TASK DETAILS — Repeat word for word every line of the data below, from the first through the line containing "Fe4 0.00016 0.00052 0.00010", and stop there.

##############################

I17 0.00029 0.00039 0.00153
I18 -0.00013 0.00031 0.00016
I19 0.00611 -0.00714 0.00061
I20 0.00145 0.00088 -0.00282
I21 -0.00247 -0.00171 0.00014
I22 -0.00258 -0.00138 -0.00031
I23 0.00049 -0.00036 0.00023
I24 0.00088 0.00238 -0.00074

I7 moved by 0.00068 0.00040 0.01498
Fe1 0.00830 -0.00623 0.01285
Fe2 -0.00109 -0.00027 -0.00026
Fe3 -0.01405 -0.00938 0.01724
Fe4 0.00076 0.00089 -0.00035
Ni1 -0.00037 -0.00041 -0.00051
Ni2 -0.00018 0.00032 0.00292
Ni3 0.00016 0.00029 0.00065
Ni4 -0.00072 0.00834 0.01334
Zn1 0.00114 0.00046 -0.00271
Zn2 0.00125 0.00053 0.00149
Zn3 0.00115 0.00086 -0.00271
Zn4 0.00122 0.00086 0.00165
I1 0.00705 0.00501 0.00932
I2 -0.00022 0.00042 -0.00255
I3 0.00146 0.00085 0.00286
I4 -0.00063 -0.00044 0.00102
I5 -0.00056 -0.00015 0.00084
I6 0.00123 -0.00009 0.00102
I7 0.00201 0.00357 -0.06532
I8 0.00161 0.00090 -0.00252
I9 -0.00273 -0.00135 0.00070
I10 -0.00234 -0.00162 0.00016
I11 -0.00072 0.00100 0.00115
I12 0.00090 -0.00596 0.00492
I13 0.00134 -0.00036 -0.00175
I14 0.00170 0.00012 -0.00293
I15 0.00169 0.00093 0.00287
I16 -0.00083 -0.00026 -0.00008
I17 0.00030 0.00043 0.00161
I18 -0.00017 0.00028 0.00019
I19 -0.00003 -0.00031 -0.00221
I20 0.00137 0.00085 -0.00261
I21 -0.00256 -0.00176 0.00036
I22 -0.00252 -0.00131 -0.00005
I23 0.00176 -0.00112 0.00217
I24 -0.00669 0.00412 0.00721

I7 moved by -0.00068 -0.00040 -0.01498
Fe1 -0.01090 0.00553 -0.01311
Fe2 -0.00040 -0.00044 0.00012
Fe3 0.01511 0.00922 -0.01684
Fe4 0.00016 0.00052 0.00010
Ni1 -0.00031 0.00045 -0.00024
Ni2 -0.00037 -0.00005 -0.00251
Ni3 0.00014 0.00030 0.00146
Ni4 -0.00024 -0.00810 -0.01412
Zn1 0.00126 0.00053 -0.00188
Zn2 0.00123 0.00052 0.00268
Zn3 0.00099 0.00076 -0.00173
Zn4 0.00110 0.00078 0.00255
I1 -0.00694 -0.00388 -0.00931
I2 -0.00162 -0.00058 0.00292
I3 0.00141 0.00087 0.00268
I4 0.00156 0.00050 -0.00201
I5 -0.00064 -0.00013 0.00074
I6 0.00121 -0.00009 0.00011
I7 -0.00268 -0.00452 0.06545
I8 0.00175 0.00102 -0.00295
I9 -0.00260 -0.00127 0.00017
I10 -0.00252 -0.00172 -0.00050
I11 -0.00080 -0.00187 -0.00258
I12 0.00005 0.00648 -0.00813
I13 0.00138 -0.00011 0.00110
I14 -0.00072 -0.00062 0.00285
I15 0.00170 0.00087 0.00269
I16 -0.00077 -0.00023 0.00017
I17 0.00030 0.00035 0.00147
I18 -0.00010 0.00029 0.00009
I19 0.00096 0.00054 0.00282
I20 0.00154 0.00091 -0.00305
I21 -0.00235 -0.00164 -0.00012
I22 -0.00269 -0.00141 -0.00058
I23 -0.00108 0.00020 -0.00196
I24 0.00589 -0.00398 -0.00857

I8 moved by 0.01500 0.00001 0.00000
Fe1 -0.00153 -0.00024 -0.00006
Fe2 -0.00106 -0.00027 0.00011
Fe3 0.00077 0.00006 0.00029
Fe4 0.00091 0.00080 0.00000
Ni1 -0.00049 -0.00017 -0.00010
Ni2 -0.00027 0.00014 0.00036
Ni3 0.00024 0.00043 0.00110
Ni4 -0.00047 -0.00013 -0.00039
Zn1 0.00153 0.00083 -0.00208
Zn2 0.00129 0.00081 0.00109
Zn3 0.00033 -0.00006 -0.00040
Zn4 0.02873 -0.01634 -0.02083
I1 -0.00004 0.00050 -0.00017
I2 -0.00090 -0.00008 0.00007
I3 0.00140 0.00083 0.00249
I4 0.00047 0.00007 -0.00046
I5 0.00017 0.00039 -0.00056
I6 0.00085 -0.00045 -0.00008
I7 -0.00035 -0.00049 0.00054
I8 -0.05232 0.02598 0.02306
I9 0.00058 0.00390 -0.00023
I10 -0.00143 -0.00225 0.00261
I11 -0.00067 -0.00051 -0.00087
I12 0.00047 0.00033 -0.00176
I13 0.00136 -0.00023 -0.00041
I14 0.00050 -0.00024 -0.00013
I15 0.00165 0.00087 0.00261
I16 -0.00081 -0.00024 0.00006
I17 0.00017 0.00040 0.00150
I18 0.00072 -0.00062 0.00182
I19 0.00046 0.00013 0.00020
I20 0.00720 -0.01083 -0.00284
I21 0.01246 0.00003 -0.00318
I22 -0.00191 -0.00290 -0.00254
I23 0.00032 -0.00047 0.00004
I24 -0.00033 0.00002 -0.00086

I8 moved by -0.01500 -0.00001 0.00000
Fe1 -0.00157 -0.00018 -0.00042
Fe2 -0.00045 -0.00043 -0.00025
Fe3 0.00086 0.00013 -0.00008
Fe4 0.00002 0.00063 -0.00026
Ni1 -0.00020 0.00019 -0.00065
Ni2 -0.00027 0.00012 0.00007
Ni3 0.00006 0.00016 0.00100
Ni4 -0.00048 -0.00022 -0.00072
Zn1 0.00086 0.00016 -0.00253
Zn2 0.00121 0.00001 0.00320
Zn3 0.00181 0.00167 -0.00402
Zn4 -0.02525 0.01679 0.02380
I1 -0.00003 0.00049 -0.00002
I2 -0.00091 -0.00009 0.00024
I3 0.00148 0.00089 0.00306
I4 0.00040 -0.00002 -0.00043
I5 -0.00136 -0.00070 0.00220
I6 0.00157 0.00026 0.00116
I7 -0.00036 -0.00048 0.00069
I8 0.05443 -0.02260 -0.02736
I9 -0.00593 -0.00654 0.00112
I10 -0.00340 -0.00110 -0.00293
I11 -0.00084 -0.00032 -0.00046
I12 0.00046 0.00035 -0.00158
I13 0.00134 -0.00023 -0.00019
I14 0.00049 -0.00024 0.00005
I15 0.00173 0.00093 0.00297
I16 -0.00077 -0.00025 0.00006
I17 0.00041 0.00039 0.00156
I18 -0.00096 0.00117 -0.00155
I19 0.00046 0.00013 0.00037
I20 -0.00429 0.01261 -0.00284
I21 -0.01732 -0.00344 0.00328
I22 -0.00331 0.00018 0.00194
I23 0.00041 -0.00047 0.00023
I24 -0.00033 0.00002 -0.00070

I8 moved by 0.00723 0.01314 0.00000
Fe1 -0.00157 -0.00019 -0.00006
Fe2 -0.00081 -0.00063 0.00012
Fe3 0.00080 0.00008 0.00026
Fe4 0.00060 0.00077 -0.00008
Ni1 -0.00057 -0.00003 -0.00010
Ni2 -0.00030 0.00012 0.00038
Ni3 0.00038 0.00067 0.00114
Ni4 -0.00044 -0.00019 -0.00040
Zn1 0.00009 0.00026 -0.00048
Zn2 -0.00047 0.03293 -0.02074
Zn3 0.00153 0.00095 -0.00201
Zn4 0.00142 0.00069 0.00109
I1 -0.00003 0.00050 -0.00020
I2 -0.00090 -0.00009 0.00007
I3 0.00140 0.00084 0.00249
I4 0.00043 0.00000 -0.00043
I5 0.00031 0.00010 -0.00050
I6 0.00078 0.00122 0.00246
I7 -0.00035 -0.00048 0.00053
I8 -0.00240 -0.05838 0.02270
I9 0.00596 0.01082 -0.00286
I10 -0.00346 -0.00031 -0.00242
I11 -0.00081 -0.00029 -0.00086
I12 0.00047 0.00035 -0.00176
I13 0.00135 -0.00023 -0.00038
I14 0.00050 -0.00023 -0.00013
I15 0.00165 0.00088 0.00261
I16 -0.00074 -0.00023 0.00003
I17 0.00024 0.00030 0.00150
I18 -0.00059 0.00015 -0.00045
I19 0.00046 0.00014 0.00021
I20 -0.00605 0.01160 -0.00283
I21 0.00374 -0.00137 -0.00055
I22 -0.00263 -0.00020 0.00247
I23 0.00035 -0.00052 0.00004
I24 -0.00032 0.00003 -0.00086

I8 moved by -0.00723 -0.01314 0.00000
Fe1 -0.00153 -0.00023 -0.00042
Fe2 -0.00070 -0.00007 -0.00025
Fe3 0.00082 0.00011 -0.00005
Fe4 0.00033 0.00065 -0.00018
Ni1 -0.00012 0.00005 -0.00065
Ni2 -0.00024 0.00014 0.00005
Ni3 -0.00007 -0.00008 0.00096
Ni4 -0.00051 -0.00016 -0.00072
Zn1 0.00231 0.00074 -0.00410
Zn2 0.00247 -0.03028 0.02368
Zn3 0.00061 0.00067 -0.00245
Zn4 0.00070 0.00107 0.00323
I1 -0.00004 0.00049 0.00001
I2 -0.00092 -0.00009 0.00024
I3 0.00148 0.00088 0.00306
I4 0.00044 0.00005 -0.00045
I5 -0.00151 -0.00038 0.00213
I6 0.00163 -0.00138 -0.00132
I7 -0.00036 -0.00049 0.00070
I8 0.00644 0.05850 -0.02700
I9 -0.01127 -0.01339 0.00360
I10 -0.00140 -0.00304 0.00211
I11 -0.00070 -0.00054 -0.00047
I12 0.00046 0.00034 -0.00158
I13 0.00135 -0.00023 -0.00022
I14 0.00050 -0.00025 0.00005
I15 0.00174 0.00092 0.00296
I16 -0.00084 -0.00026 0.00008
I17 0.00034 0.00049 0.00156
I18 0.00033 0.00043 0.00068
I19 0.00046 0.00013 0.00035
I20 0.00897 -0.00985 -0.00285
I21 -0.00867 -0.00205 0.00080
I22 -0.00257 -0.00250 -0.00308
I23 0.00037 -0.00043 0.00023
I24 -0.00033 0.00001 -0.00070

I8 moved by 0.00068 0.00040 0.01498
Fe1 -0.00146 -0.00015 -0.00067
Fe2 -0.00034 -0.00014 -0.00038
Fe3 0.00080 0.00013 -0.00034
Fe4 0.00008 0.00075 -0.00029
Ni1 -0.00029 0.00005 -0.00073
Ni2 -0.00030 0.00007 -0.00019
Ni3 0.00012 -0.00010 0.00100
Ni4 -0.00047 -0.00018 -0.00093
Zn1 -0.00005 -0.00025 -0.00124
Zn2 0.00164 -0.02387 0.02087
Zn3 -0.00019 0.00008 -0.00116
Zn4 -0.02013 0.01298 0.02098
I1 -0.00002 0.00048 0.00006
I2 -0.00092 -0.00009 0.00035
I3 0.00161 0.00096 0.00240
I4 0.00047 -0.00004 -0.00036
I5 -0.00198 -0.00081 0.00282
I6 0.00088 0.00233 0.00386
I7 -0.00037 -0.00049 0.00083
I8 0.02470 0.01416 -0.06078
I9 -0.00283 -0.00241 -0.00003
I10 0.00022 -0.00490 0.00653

##############################

RESULT OF THE TASK —
I17 0.00029 0.00039 0.00153
I18 -0.00013 0.00031 0.00016
I19 0.00611 -0.00714 0.00061
I20 0.00145 0.00088 -0.00282
I21 -0.00247 -0.00171 0.00014
I22 -0.00258 -0.00138 -0.00031
I23 0.00049 -0.00036 0.00023
I24 0.00088 0.00238 -0.00074

I7 moved by 0.00068 0.00040 0.01498
Fe1 0.00830 -0.00623 0.01285
Fe2 -0.00109 -0.00027 -0.00026
Fe3 -0.01405 -0.00938 0.01724
Fe4 0.00076 0.00089 -0.00035
Ni1 -0.00037 -0.00041 -0.00051
Ni2 -0.00018 0.00032 0.00292
Ni3 0.00016 0.00029 0.00065
Ni4 -0.00072 0.00834 0.01334
Zn1 0.00114 0.00046 -0.00271
Zn2 0.00125 0.00053 0.00149
Zn3 0.00115 0.00086 -0.00271
Zn4 0.00122 0.00086 0.00165
I1 0.00705 0.00501 0.00932
I2 -0.00022 0.00042 -0.00255
I3 0.00146 0.00085 0.00286
I4 -0.00063 -0.00044 0.00102
I5 -0.00056 -0.00015 0.00084
I6 0.00123 -0.00009 0.00102
I7 0.00201 0.00357 -0.06532
I8 0.00161 0.00090 -0.00252
I9 -0.00273 -0.00135 0.00070
I10 -0.00234 -0.00162 0.00016
I11 -0.00072 0.00100 0.00115
I12 0.00090 -0.00596 0.00492
I13 0.00134 -0.00036 -0.00175
I14 0.00170 0.00012 -0.00293
I15 0.00169 0.00093 0.00287
I16 -0.00083 -0.00026 -0.00008
I17 0.00030 0.00043 0.00161
I18 -0.00017 0.00028 0.00019
I19 -0.00003 -0.00031 -0.00221
I20 0.00137 0.00085 -0.00261
I21 -0.00256 -0.00176 0.00036
I22 -0.00252 -0.00131 -0.00005
I23 0.00176 -0.00112 0.00217
I24 -0.00669 0.00412 0.00721

I7 moved by -0.00068 -0.00040 -0.01498
Fe1 -0.01090 0.00553 -0.01311
Fe2 -0.00040 -0.00044 0.00012
Fe3 0.01511 0.00922 -0.01684
Fe4 0.00016 0.00052 0.00010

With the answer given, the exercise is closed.